* PROBLEM REQUIREMENTS
Scan the entries below. Report each line where the string "band" occurs.

* TASK DATA
Computed values

At the PBEsol level, Al5PSb4 (R3m) (remark: without LO-TO splitting) shows a highest optical phonon frequency at Γ of 414 cm^-1.
According to HSE06, ordered Ta0.5Nb0.5 (Fd-3m, No. 227) (remark: without LO-TO splitting) has a highest optical phonon frequency at Γ of 205 cm^-1.
According to HSE06, Hg2Cd2Mg2TeS5 (C2, No. 5) (+3% uniaxial strain along [010]) (remark: without LO-TO splitting) has a highest optical phonon frequency at Γ of 340 cm^-1.
According to PET-OMAD-S (machine-learned potential), Cd2ZnS2Te (Imm2) (remark: without LO-TO splitting) has a highest optical phonon frequency at Γ of 277 cm^-1.
According to PBEsol, Cu2InBSe4 (I-4) (remark: without LO-TO splitting) has a highest optical phonon frequency at Γ of 527 cm^-1.
According to r2SCAN, GaAl3As2Bi2 (P3m1, No. 156) (remark: without LO-TO splitting) has a highest optical phonon frequency at Γ of 350 cm^-1.
At the PBEsol level, SnLuSbO6 (P312, No. 149) (remark: without LO-TO splitting) shows a highest optical phonon frequency at Γ of 659 cm^-1.
According to HSE06, PtBaP2 (P2/m, No. 10) (remark: without LO-TO splitting) has a highest optical phonon frequency at Γ of 416 cm^-1.
At the r²SCAN+D3(BJ) level, PtSnTiS6 (R3, No. 146) (remark: without LO-TO splitting) shows a highest optical phonon frequency at Γ of 336 cm^-1.
At the MACE-MPA-0 (machine-learned potential) level, Zn2CaK2Te4 (C2/m, No. 12) (remark: without LO-TO splitting) shows a highest optical phonon frequency at Γ of 186 cm^-1.
At the r2SCAN level, AlSr2O3H (I4mm, No. 107) (remark: without LO-TO splitting) shows a highest optical phonon frequency at Γ of 949 cm^-1.
At the LDA level, MnYF6 (Fm-3m, No. 225) (remark: without LO-TO splitting) shows a highest optical phonon frequency at Γ of 651 cm^-1.
At the PET-OMat-S (machine-learned potential) level, CrB-type NbB (Cmcm, No. 63) (remark: without LO-TO splitting) shows a highest optical phonon frequency at Γ of 589 cm^-1.
At the HISS+SOC level, RuV (P4/mmm, No. 123) (remark: without LO-TO splitting) shows a highest optical phonon frequency at Γ of 118 cm^-1.
At the PET-MAD-S 1.6 (machine-learned potential) level, Al2Cu2PtIrZr2 (P-4m2, No. 115) (remark: without LO-TO splitting) shows a highest optical phonon frequency at Γ of 292 cm^-1.
According to r2SCAN, AlScCu2Se4 (I-42m, No. 121) (remark: without LO-TO splitting) has a highest optical phonon frequency at Γ of 352 cm^-1.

We ran PET-OMat-S (machine-learned potential) on tetragonal GaMnCu2Te4 in I-4, no. 82 ((001) in-plane biaxial strain of -0.8%) and found that its elastic strain energy is 0.467 meV atom⁻¹ and its mean biaxial stress (tension positive) is -0.331 GPa.
When B2 AlRu ((001) in-plane biaxial strain of -1.5%) is calculated with PBE, the near-Fermi-level density of states (DOS, window half-width ≈ 0.2 eV) is 0.782 states/eV per atom, the average electron speed at the Fermi level is 5.577 10⁵ m/s, the elastic strain energy is 6.421 meV atom⁻¹ and the mean biaxial stress (tension positive) is -5.146 GPa.
We ran HSE06@PBE on orthorhombic ordered Sn0.5Ge0.5O2 in P21212, no. 18 and found that its calculated smallest valence-to-conduction band gap at the same k-point is 2.650 eV.
When tetragonal WAs in I41md, no. 109 is calculated with PBE, the calculated band gap Eg is 0.00 eV.
We ran PET-OMat-S (machine-learned potential) on trigonal ordered Ta0.5Nb0.5N in P3m1, no. 156 and found that its heat of formation is -0.75 eV/atom.
When rhombohedral BiTe3 in R3m, no. 160 is calculated with r2SCAN, the near-Fermi-level density of states (DOS, window half-width ≈ 0.2 eV) is 0.642 states/eV per atom and the average electron speed at the Fermi level is 7.610 10⁵ m/s.
When orthorhombic CuAgO in Cmme, no. 67 ([001] axis strained uniaxially by +1.2%) is calculated with PBE, the unit-cell parameter a is 6.032 Å, the b lattice parameter is 7.480 Å, the unit-cell edge length c is 4.196 Å, the crystallographic density Dx is 6.576 g/cm³, the mean distance to the closest neighbouring atom is 1.936 Å and the shortest Cu–neighbor distance in the first coordination shell is 1.829 Å.
We ran PBE on a freestanding sheet of MoReTe4 and found that its WF is 4.41 eV.
We ran PBE on rhombohedral AlAuAg in R3m, no. 160 (fixed AgCuAl cell) and found that its near-Fermi-level density of states (DOS, window half-width ≈ 0.2 eV) is 0.263 states/eV per atom and its average electron speed at the Fermi level is 9.683 10⁵ m/s.
We ran PET-OMat-S (machine-learned potential) on trigonal Hg3S2Se in P3m1, no. 156 (fixed Cd3S2Se cell) and found that its elastic stiffness c44 is 13.35 GPa, its polycrystalline Poisson's ratio ν (Hill average) is 0.366, its longitudinal sound velocity vl (polycrystalline) is 3.146 km s⁻¹, its transverse elastic wave velocity in the polycrystal is 1.448 km s⁻¹ and its θD from the mean sound velocity is 161.2 K.
When MgO in Fm-3m (+2.4% biaxial strain in the (001) plane) is calculated with PBEsol+D3(BJ), the minimum optical phonon frequency ω_min at the Γ point (imaginary modes negative) is 338.6 cm-1, the average ε∞ is 3.253, the polarization-averaged long-wavelength refractive index is 1.804 and the Δn (ne − no) is -0.022. When unstrained MgO (Fm-3m) is measured, the electronic permittivity is 2.95 (table mostly at 300 K) and the refractive index is 1.736 (visible spectrum).
We ran optB88-vdW on NbTa2ReS8 in P3m1 and found that its heat of formation is -1.10 eV/atom.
Task: estimate the r²SCAN result for O8 Si1 Sn6 (space group F-43m).
Answer: ΔHf -1.67 eV atom⁻¹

hybrid DFT (HSE06) gives RhCuAl2 (P4/mmm) a mean atomic volume of 13.2 Å^3/atom.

DFT results

1. hexagonal Au₃TlBi₂ [#187]: r2SCAN meta-GGA formation energy 0.12 eV per atom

* RESULT FOR THIS TASK
We ran HSE06@PBE on orthorhombic ordered Sn0.5Ge0.5O2 in P21212, no. 18 and found that its calculated smallest valence-to-conduction band gap at the same k-point is 2.650 eV.
When tetragonal WAs in I41md, no. 109 is calculated with PBE, the calculated band gap Eg is 0.00 eV.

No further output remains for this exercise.